[ACTIVITY]
The expected answer is the set of lines in the data below between the line holding "monoclinic Sn3S4Se2 [C2/m], two-dimensional" and the line holding "Cr2Te3 [R-3] by", inclusive, written out exactly.

[Stored data entries]
First-principles data

CuPt3Al12 [Im-3m] by DFT-LDA (remark: doubtful: it includes the strain energy of another functional's geometry) -> formation energy -0.36 eV/atom
romarchite (stannous oxide), two-dimensional crystal, 1L by MACE-MPA-0 (machine-learned potential) (remark: doubtful: it includes the strain energy of another functional's geometry) -> formation energy -1.35 eV/atom
orthorhombic TaVN2 [Imm2] by r²SCAN (remark: doubtful: it includes the strain energy of another functional's geometry) -> formation energy -1.34 eV/atom
cubic Ca2Ta2O7 (calcium pyrotantalate) [Fd-3m] by DFT-LDA (remark: doubtful: it includes the strain energy of another functional's geometry) -> formation energy -3.39 eV/atom
rhombohedral ZrNb3C4 [R-3m] by r²SCAN -> formation energy -0.80 eV/atom
CoMoS2Se2 [Cm], sheet, 1 layer by MACE-MPA-0 (machine-learned potential) (remark: doubtful: it includes the strain energy of another functional's geometry) -> formation energy -0.45 eV/atom
LaFeSi [P4/nmm] by GGA-PBE (remark: doubtful: it includes the strain energy of another functional's geometry) -> formation energy -0.58 eV/atom
rutile-type iridium dioxide by DFT-LDA (remark: doubtful: it includes the strain energy of another functional's geometry) -> formation energy -1.17 eV/atom [lab value: formation enthalpy -240.16 kJ/mol (298 K)]
monoclinic ordered In0.25Al0.5Ga0.25As0.5Sb0.5 [Pm] by PET-OMAD-S (machine-learned potential) -> formation energy -0.20 eV/atom
orthorhombic CaZnCu4 [Cmmm] by vdW-DF-cx -> formation energy -0.15 eV/atom
tetragonal Zn2SiO4 (zinc silicate) [I-42d] by SevenNet-0 (machine-learned potential) -> formation energy -2.06 eV/atom [lab value: Zn2SiO4 (R-3): formation enthalpy -391.3 kcal/mol (298 K)]
monoclinic TiVO4 [Pc] by GGA-PBEsol (remark: doubtful: it includes the strain energy of another functional's geometry) -> formation energy -2.75 eV/atom
monoclinic Sn3S4Se2 [C2/m], two-dimensional crystal, 1L by r2SCAN+D3(BJ) (remark: doubtful: it includes the strain energy of another functional's geometry) -> formation energy -0.46 eV/atom
tetragonal K2ReI4Cl2 [I4/mmm] by r²SCAN (remark: doubtful: it includes the strain energy of another functional's geometry) -> formation energy -1.14 eV/atom
orthorhombic SbSI (antimony sulfide iodide) [Pnma] by SevenNet-0+D3(BJ) (machine-learned potential) -> formation energy -0.56 eV/atom [lab value: SbSI (phase not stated): formation enthalpy -25.4 kcal/mol, or -0.367 eV/atom (vapour pressure measurement)]
orthorhombic TiIn3 [Imm2] by SevenNet-0 (machine-learned potential) -> formation energy -0.08 eV/atom
NaSbTe2 [R-3m] by PET-OMat-S+D3(BJ) (machine-learned potential) -> formation energy -0.46 eV/atom
rhombohedral NaHFCl [R3m] by GGA-PBE -> formation energy -1.71 eV/atom
orthorhombic In3P2As [C222_1] by GGA-PBE -> formation energy -0.23 eV/atom
HfZrS4 [C2/m], sheet, 1 layer by PBE+D3(BJ) -> formation energy -1.60 eV/atom
ZnCd3 [Immm] by MACE-MPA-0 (machine-learned potential) -> formation energy 0.03 eV/atom
Fe3CoIr3In [Pmmm] by SevenNet-l3i5 (machine-learned potential) -> formation energy -0.02 eV/atom
Hf2Zr2P4ICl3, sheet by r²SCAN (remark: doubtful: it includes the strain energy of another functional's geometry) -> formation energy -1.25 eV/atom
Cr2Te3 [R-3] by revPBE (remark: doubtful: it includes the strain energy of another functional's geometry) -> formation energy -0.25 eV/atom
rhombohedral Bi2Se3 [R-3m], sheet, 1 layer by PBE+D3(BJ) -> formation energy -0.32 eV/atom
monoclinic ordered InAl0.5Ga2.5NAs3 [Cm] by PET-OMAD-S (machine-learned potential) -> formation energy -0.25 eV/atom
monoclinic ordered Sn0.5Ge0.5Se0.5S0.5 [Pm] by optB88-vdW -> formation energy -0.45 eV/atom
VFeCoSi [F-43m] by GGA-PBE -> formation energy -0.48 eV/atom
monoclinic Mg4Zn3O7 [C2/m] by revPBE (remark: doubtful: it includes the strain energy of another functional's geometry) -> formation energy -1.95 eV/atom
Ge3As4 [P-43m] by r²SCAN -> formation energy -0.01 eV/atom
rhombohedral MoPBr [R3m], two-dimensional crystal, 1L by PET-MAD-S 1.6 (machine-learned potential) (remark: doubtful: it includes the strain energy of another functional's geometry) -> formation energy -0.28 eV/atom
Hf4AgZnAlGa5 [P-1] by GGA-PBE -> formation energy -0.33 eV/atom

[SOLUTION FOR THIS TASK]
monoclinic Sn3S4Se2 [C2/m], two-dimensional crystal, 1L by r2SCAN+D3(BJ) (remark: doubtful: it includes the strain energy of another functional's geometry) -> formation energy -0.46 eV/atom
tetragonal K2ReI4Cl2 [I4/mmm] by r²SCAN (remark: doubtful: it includes the strain energy of another functional's geometry) -> formation energy -1.14 eV/atom
orthorhombic SbSI (antimony sulfide iodide) [Pnma] by SevenNet-0+D3(BJ) (machine-learned potential) -> formation energy -0.56 eV/atom [lab value: SbSI (phase not stated): formation enthalpy -25.4 kcal/mol, or -0.367 eV/atom (vapour pressure measurement)]
orthorhombic TiIn3 [Imm2] by SevenNet-0 (machine-learned potential) -> formation energy -0.08 eV/atom
NaSbTe2 [R-3m] by PET-OMat-S+D3(BJ) (machine-learned potential) -> formation energy -0.46 eV/atom
rhombohedral NaHFCl [R3m] by GGA-PBE -> formation energy -1.71 eV/atom
orthorhombic In3P2As [C222_1] by GGA-PBE -> formation energy -0.23 eV/atom
HfZrS4 [C2/m], sheet, 1 layer by PBE+D3(BJ) -> formation energy -1.60 eV/atom
ZnCd3 [Immm] by MACE-MPA-0 (machine-learned potential) -> formation energy 0.03 eV/atom
Fe3CoIr3In [Pmmm] by SevenNet-l3i5 (machine-learned potential) -> formation energy -0.02 eV/atom
Hf2Zr2P4ICl3, sheet by r²SCAN (remark: doubtful: it includes the strain energy of another functional's geometry) -> formation energy -1.25 eV/atom
Cr2Te3 [R-3] by revPBE (remark: doubtful: it includes the strain energy of another functional's geometry) -> formation energy -0.25 eV/atom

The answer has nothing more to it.